[Goal of the exercise]
Copy exactly the lines of the records below, and only those lines, beginning with the line that contains "O 9.854 8.462 8.565" and ending with the line that contains "O 11.268 10.135 10.388".

[Excerpts from a dataset]
::::::::::
In 3.26 9.251 3.149
O 2.846 4.375 3.244
O 7.847 7.984 3.35
In 9.511 9.219 3.335
In 3.485 2.386 3.465
In 6.961 4.17 3.484
O 1.227 9.631 3.521
In 0.109 1.34 3.7
O 5.649 5.912 3.784
O 7.548 2.299 4.04
O 12.294 3.285 3.967
In 12.647 7.058 4.021
In 6.325 9.27 3.992
O 10.972 5.775 4.076
O 7.875 10.57 4.301
O 4.553 10.286 4.44
H 12.471 12.451 4.44
O 9.209 0.047 4.648
O 8.43 5.448 4.579
In 3.389 5.787 4.618
O 3.298 7.84 4.69
O 10.725 10.082 4.896
In 4.378 12.319 4.957
O 6.479 0.019 5.116
Si 7.89 11.935 5.154
Si 9.897 5.574 5.262
O 1.232 5.909 5.259
O 4.258 1.8 5.366
O 2.392 11.907 5.375
In 6.812 6.393 5.524
In 1.008 10.273 5.471
O 12.641 8.39 5.623
In 6.417 2.085 5.869
O 6.064 8.314 5.853
In 10.813 11.956 5.908
In 0.031 4.166 5.986
O 6.496 4.204 5.953
O 10.409 4.233 6.035
O 1.406 2.526 6.226
O 9.917 6.855 6.308
In 4.202 9.106 6.315
O 11.201 1.171 6.43
O 3.664 4.931 6.521
In 10.864 8.825 6.728
O 8.217 11.677 6.759
O 0.334 11.716 6.945
In 1 7.253 7.047
O 2.262 9.397 7.013
O 4.532 11.281 7.044
O 8.183 1.59 7.185
In 3.299 2.633 7.167
In 10.032 2.676 7.338
In 2.523 11.68 7.517
In 0.274 1.267 7.621
O 12.677 5.582 7.631
O 7.285 6.471 7.566
O 10.644 10.77 7.628
O 5.329 2.486 7.828
Si 8.081 0.136 7.941
O 12.024 3.089 8.032
In 6.468 4.349 8.047
Si 3.546 5.492 8.06
O 2.731 6.897 8.164
O 12.584 8.732 8.22
O 2.369 0.927 8.367
O 6.551 0.027 8.484
O 8.686 4.456 8.508
In 9.223 6.497 8.463
O 4.621 8.956 8.496
O 9.854 8.462 8.565
O 5.029 5.775 8.675
O 2.944 4.151 8.794
In 5.58 10.881 8.807
In 6.249 7.633 8.926
In 12.443 10.95 8.863
O 9.098 12.483 9.138
O 7.196 9.663 9.348
In 9.293 10.382 9.316
O 9.683 2.428 9.444
In 12.266 4.587 9.45
In 2.644 8.846 9.356
O 1.834 10.869 9.428
O 12.345 0.318 9.485
In 5.855 1.485 9.828
O 7.061 3.133 9.829
Si 8.623 3.554 9.897
O 10.805 6.048 9.881
In 11.613 8.011 9.94
O 8.097 7.133 10.256
O 1.025 7.757 10.438
O 11.268 10.135 10.388
O 4.504 11.855 10.391
In 2.504 0.554 10.493
O 4.081 1.962 10.638
In 10.897 1.226 10.653
O 1.155 5.078 10.758
In 3.113 3.813 10.889
O 5.535 7.723 10.939
O 11.831 3.172 11.039
O 3.275 6.411 10.969
O 6.733 0.001 11.322
O 8.866 4.34 11.304
Si 1.668 6.522 11.275
O 1.602 2.37 11.363
O 5.337 4.936 11.394
In 7.386 8.873 11.447
O 3.098 9.181 11.417
Si 4.794 6.432 11.603
O 8.77 10.487 11.568
Si 5.412 11.87 11.771
In 9.297 6.356 11.915
O 10.764 7.91 11.944
O 9.336 1.563 11.996
Si 0.231 2.739 12.153
O 5.885 10.346 12.199
O 2.014 12.238 12.19
In 1.581 10.245 12.258
In 10.649 9.977 12.449
In 8.516 12.444 12.459
O 12.354 1.278 12.614
O 10.767 12.115 12.608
::::::::::
[Task output]
O 9.854 8.462 8.565
O 5.029 5.775 8.675
O 2.944 4.151 8.794
In 5.58 10.881 8.807
In 6.249 7.633 8.926
In 12.443 10.95 8.863
O 9.098 12.483 9.138
O 7.196 9.663 9.348
In 9.293 10.382 9.316
O 9.683 2.428 9.444
In 12.266 4.587 9.45
In 2.644 8.846 9.356
O 1.834 10.869 9.428
O 12.345 0.318 9.485
In 5.855 1.485 9.828
O 7.061 3.133 9.829
Si 8.623 3.554 9.897
O 10.805 6.048 9.881
In 11.613 8.011 9.94
O 8.097 7.133 10.256
O 1.025 7.757 10.438
O 11.268 10.135 10.388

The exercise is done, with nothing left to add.